## What is needed
Please repeat, without alteration, the line containing "YSc3AlN5 & Cm, #8" and every line that follows it to the end of the entries below, and only those lines.

Source material Block Start

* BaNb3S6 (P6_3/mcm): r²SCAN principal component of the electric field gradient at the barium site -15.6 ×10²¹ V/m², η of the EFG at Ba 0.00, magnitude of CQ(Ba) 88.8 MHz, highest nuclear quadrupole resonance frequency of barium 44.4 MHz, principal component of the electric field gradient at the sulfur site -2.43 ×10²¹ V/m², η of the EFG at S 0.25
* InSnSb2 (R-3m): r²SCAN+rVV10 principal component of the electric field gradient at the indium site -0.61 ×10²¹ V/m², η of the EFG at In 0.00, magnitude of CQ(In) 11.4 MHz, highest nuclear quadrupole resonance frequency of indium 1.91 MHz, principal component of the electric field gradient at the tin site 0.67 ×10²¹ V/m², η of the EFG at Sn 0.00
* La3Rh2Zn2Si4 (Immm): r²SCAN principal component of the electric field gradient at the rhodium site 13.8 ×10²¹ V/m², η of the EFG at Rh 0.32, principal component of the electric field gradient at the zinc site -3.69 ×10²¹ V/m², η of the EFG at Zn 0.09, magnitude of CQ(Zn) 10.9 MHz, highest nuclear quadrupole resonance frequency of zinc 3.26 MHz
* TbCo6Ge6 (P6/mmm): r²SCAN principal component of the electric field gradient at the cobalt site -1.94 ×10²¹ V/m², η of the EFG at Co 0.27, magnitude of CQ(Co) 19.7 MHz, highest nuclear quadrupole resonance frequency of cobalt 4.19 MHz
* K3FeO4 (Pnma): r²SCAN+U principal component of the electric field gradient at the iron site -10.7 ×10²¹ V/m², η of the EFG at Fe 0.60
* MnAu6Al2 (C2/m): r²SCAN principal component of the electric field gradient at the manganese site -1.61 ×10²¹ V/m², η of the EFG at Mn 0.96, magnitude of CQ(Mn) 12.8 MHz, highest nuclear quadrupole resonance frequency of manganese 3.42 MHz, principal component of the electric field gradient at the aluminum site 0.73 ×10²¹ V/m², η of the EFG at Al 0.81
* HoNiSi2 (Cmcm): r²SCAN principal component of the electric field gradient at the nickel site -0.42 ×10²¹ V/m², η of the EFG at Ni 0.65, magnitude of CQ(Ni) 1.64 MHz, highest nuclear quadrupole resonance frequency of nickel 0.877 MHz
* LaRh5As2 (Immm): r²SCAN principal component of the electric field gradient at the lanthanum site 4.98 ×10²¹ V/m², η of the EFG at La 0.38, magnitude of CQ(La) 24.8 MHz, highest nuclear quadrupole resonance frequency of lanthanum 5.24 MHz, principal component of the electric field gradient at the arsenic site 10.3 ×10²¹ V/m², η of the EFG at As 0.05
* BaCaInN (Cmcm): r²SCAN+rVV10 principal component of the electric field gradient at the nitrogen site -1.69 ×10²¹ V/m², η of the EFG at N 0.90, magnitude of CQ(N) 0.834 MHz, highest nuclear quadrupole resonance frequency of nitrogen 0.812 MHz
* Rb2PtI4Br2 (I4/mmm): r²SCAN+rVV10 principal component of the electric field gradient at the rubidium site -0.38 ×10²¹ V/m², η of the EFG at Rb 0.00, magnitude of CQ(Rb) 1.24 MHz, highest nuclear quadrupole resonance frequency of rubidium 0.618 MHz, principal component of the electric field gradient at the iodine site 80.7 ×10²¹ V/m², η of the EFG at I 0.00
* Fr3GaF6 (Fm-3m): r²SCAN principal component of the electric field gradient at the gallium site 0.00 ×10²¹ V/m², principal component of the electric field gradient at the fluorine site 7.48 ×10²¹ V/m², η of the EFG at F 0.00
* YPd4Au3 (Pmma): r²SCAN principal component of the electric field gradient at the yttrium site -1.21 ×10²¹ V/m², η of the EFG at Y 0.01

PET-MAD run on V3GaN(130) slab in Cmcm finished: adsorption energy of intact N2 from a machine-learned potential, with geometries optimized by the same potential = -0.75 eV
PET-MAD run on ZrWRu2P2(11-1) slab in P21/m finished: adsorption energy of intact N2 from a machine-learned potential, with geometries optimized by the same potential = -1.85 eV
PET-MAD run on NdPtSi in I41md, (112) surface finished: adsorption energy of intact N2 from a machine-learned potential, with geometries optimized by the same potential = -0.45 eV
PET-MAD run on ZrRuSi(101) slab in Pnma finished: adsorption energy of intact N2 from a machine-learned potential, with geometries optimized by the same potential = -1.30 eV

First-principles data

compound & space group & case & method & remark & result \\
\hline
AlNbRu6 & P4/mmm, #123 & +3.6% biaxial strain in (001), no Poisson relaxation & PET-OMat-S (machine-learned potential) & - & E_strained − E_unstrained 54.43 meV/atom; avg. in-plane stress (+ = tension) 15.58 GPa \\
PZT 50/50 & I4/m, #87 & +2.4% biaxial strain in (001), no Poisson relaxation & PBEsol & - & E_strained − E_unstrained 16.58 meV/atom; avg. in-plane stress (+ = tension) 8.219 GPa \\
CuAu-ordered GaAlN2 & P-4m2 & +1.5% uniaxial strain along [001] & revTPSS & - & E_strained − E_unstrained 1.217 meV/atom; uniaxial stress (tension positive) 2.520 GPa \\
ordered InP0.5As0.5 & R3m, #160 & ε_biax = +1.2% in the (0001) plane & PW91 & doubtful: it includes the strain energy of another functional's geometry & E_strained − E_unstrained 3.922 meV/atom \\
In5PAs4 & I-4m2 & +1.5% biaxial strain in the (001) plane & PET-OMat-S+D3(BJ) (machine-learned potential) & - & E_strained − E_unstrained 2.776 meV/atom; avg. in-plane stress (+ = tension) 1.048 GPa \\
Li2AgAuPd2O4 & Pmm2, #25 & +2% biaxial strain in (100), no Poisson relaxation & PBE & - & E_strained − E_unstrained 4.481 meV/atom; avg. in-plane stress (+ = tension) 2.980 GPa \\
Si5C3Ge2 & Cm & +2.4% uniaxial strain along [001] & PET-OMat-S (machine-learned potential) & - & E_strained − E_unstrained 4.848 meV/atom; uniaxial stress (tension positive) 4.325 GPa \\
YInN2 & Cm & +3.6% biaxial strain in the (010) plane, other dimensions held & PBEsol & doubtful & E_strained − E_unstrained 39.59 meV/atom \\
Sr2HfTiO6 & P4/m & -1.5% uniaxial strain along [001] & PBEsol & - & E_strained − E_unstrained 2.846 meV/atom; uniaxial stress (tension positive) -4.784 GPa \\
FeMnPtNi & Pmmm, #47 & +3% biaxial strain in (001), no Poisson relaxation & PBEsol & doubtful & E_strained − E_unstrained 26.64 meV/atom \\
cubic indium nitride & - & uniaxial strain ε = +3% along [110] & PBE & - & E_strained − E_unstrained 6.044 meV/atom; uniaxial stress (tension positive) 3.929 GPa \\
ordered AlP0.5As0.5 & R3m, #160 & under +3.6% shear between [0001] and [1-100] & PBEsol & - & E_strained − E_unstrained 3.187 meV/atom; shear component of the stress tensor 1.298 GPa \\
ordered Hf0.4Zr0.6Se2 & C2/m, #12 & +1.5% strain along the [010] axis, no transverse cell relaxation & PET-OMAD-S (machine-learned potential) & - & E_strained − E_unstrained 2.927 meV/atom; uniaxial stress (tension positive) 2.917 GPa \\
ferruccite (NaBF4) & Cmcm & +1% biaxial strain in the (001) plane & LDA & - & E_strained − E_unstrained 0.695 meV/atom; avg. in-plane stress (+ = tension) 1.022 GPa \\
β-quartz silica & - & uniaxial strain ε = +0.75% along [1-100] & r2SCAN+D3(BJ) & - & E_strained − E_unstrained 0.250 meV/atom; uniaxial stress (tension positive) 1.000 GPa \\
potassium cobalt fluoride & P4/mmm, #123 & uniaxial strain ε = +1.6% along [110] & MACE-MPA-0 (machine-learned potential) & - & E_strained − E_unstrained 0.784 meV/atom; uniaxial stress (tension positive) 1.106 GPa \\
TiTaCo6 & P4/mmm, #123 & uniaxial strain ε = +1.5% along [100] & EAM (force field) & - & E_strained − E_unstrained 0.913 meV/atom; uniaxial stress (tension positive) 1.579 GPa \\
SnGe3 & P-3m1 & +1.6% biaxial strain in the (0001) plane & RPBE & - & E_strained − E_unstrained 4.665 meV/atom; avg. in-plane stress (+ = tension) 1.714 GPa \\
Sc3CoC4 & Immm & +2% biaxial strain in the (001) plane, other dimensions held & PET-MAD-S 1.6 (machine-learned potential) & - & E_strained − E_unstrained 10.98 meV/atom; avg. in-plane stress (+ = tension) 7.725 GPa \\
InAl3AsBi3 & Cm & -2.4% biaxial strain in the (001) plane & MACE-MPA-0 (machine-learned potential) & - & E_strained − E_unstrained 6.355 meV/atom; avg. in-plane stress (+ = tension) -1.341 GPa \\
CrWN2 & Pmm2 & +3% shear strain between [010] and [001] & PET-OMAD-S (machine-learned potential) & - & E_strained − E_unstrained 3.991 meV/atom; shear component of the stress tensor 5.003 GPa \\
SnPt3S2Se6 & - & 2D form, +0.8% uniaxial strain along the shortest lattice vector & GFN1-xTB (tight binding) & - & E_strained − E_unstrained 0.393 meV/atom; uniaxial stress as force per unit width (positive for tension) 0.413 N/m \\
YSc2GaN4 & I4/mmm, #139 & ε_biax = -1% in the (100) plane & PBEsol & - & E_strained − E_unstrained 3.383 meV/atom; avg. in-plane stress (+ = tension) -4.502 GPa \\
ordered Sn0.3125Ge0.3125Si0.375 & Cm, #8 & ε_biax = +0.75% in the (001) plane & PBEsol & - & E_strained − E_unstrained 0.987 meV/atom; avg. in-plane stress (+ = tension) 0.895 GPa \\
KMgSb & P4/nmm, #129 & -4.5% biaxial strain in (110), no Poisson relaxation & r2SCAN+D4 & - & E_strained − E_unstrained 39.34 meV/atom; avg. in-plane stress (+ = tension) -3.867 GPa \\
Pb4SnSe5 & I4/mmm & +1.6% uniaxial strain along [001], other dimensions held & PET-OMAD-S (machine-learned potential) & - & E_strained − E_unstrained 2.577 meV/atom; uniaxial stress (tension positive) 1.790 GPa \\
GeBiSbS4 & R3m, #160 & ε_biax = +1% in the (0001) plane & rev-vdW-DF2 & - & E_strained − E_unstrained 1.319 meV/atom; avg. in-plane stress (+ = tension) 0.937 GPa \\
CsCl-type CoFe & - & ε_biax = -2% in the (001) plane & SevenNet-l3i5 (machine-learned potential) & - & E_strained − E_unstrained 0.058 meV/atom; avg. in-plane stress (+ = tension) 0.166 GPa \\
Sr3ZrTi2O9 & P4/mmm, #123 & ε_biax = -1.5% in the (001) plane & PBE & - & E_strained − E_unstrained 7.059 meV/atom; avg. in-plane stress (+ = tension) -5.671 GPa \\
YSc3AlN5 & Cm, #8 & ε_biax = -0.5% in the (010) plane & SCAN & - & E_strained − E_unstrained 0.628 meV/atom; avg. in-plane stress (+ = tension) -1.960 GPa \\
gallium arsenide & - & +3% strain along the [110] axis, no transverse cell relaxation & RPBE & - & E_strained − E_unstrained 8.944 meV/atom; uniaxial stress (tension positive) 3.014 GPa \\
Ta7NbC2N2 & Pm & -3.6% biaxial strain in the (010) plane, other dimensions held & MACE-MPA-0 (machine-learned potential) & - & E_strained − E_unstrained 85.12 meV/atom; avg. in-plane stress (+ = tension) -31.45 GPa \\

Source material Block End

## Solved problem
YSc3AlN5 & Cm, #8 & ε_biax = -0.5% in the (010) plane & SCAN & - & E_strained − E_unstrained 0.628 meV/atom; avg. in-plane stress (+ = tension) -1.960 GPa \\
gallium arsenide & - & +3% strain along the [110] axis, no transverse cell relaxation & RPBE & - & E_strained − E_unstrained 8.944 meV/atom; uniaxial stress (tension positive) 3.014 GPa \\
Ta7NbC2N2 & Pm & -3.6% biaxial strain in the (010) plane, other dimensions held & MACE-MPA-0 (machine-learned potential) & - & E_strained − E_unstrained 85.12 meV/atom; avg. in-plane stress (+ = tension) -31.45 GPa \\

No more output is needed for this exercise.